Exercise requirements
In the listing below, find the line containing "bare Ru(0001) versus" and the line containing "S in the symmetric". Repeat exactly those two lines and every line between them, nothing more.

Supplied information
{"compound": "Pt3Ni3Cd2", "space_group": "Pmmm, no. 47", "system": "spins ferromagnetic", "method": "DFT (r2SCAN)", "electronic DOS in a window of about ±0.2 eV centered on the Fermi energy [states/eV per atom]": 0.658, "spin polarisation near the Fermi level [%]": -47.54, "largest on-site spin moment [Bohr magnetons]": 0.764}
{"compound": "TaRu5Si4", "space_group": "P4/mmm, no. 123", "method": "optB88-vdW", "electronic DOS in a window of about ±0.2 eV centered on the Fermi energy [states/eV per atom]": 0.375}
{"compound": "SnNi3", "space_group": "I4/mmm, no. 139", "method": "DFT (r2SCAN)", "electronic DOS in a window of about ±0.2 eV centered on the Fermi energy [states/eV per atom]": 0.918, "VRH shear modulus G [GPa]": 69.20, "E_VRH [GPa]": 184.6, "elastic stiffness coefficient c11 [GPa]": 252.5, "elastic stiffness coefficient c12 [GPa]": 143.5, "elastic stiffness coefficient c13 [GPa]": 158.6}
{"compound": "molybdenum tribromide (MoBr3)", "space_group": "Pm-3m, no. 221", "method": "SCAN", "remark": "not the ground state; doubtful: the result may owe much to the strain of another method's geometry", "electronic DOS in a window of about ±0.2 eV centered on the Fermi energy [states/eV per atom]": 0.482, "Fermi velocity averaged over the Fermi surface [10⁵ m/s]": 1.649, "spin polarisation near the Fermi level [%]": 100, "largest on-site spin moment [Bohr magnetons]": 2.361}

--

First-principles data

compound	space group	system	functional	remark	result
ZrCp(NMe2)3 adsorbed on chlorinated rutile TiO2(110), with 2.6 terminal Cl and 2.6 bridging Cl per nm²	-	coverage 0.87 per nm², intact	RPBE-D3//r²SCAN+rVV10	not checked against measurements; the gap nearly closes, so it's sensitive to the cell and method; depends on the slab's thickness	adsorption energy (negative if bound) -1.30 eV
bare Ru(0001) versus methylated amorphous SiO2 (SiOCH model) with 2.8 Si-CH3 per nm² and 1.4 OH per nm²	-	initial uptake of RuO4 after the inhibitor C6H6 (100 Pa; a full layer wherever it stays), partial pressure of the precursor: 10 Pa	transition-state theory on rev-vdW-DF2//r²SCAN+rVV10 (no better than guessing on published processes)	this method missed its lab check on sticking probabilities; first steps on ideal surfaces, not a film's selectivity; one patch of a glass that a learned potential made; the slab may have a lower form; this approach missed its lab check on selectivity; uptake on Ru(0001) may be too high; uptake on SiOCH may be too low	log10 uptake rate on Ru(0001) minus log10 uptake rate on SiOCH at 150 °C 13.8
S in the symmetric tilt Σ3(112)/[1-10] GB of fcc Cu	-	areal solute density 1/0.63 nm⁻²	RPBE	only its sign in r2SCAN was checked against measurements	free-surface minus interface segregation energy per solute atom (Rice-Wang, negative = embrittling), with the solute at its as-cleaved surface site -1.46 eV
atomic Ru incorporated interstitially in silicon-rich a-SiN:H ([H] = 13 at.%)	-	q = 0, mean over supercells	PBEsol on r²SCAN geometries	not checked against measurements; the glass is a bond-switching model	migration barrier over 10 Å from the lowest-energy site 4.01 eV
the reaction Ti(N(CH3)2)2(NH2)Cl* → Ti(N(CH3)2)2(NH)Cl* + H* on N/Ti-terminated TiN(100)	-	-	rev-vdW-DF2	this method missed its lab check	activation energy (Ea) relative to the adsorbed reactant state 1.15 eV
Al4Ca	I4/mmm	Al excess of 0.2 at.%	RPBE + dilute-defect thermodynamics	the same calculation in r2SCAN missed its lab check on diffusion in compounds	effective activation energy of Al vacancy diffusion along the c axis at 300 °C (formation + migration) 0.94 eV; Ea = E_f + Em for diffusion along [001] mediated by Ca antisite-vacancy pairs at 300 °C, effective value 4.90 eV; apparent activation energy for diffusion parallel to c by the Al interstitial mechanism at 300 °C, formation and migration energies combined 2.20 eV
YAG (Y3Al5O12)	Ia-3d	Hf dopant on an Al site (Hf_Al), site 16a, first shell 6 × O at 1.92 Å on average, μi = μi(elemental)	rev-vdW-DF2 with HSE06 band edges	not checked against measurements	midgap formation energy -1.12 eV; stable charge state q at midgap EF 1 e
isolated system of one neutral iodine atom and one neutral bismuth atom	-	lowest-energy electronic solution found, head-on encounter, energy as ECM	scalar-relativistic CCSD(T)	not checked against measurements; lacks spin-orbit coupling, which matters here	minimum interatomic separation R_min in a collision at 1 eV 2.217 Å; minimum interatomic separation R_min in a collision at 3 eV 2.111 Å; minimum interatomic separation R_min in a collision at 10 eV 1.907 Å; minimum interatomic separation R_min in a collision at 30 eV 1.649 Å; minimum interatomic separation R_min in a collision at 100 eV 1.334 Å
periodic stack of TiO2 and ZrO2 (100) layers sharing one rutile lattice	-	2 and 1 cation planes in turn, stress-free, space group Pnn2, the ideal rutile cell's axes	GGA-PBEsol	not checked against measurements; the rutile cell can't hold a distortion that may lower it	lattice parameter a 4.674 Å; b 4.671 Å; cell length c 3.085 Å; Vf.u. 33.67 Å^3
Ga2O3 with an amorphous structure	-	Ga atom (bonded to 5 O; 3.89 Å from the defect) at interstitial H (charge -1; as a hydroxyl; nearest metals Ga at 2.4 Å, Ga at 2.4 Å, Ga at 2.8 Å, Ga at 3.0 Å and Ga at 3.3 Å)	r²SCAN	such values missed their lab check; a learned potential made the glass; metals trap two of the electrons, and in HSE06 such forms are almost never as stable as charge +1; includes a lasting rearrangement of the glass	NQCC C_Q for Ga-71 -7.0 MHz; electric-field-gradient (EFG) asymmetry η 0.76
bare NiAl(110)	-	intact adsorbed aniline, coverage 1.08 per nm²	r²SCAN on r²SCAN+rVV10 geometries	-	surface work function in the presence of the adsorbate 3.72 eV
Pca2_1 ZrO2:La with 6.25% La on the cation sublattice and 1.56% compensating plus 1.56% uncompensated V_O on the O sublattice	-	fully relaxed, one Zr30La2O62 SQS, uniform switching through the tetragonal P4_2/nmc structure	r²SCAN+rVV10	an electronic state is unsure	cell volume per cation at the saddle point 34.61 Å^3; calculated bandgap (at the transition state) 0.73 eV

Solution below
bare Ru(0001) versus methylated amorphous SiO2 (SiOCH model) with 2.8 Si-CH3 per nm² and 1.4 OH per nm²	-	initial uptake of RuO4 after the inhibitor C6H6 (100 Pa; a full layer wherever it stays), partial pressure of the precursor: 10 Pa	transition-state theory on rev-vdW-DF2//r²SCAN+rVV10 (no better than guessing on published processes)	this method missed its lab check on sticking probabilities; first steps on ideal surfaces, not a film's selectivity; one patch of a glass that a learned potential made; the slab may have a lower form; this approach missed its lab check on selectivity; uptake on Ru(0001) may be too high; uptake on SiOCH may be too low	log10 uptake rate on Ru(0001) minus log10 uptake rate on SiOCH at 150 °C 13.8
S in the symmetric tilt Σ3(112)/[1-10] GB of fcc Cu	-	areal solute density 1/0.63 nm⁻²	RPBE	only its sign in r2SCAN was checked against measurements	free-surface minus interface segregation energy per solute atom (Rice-Wang, negative = embrittling), with the solute at its as-cleaved surface site -1.46 eV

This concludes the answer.